**Task objective**
Please give the data below again in full, exactly as it stands.
*** Opening Record set ***
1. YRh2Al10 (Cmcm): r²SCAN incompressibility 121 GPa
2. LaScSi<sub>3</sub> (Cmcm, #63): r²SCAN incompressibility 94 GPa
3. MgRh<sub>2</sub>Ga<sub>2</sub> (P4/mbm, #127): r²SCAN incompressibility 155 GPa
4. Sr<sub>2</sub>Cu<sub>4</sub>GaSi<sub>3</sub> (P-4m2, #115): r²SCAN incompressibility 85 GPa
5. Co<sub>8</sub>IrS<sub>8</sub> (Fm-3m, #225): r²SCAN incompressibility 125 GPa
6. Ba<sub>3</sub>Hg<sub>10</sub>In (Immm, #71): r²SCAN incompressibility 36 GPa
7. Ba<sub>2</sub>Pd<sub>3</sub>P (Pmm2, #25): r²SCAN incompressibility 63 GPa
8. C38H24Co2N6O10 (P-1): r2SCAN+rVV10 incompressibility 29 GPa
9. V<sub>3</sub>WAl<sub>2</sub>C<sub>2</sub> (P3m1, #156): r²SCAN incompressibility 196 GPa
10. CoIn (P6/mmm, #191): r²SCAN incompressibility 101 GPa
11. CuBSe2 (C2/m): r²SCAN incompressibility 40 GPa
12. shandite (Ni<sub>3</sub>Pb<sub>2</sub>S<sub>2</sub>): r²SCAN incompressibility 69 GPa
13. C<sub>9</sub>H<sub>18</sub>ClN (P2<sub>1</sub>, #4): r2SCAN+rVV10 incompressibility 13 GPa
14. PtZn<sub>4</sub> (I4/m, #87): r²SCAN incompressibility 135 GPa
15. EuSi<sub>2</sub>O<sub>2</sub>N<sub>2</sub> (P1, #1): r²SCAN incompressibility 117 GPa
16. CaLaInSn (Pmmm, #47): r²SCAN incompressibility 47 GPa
*** Closing Record set ***
**Solution for this task**
1. YRh2Al10 (Cmcm): r²SCAN incompressibility 121 GPa
2. LaScSi<sub>3</sub> (Cmcm, #63): r²SCAN incompressibility 94 GPa
3. MgRh<sub>2</sub>Ga<sub>2</sub> (P4/mbm, #127): r²SCAN incompressibility 155 GPa
4. Sr<sub>2</sub>Cu<sub>4</sub>GaSi<sub>3</sub> (P-4m2, #115): r²SCAN incompressibility 85 GPa
5. Co<sub>8</sub>IrS<sub>8</sub> (Fm-3m, #225): r²SCAN incompressibility 125 GPa
6. Ba<sub>3</sub>Hg<sub>10</sub>In (Immm, #71): r²SCAN incompressibility 36 GPa
7. Ba<sub>2</sub>Pd<sub>3</sub>P (Pmm2, #25): r²SCAN incompressibility 63 GPa
8. C38H24Co2N6O10 (P-1): r2SCAN+rVV10 incompressibility 29 GPa
9. V<sub>3</sub>WAl<sub>2</sub>C<sub>2</sub> (P3m1, #156): r²SCAN incompressibility 196 GPa
10. CoIn (P6/mmm, #191): r²SCAN incompressibility 101 GPa
11. CuBSe2 (C2/m): r²SCAN incompressibility 40 GPa
12. shandite (Ni<sub>3</sub>Pb<sub>2</sub>S<sub>2</sub>): r²SCAN incompressibility 69 GPa
13. C<sub>9</sub>H<sub>18</sub>ClN (P2<sub>1</sub>, #4): r2SCAN+rVV10 incompressibility 13 GPa
14. PtZn<sub>4</sub> (I4/m, #87): r²SCAN incompressibility 135 GPa
15. EuSi<sub>2</sub>O<sub>2</sub>N<sub>2</sub> (P1, #1): r²SCAN incompressibility 117 GPa
16. CaLaInSn (Pmmm, #47): r²SCAN incompressibility 47 GPa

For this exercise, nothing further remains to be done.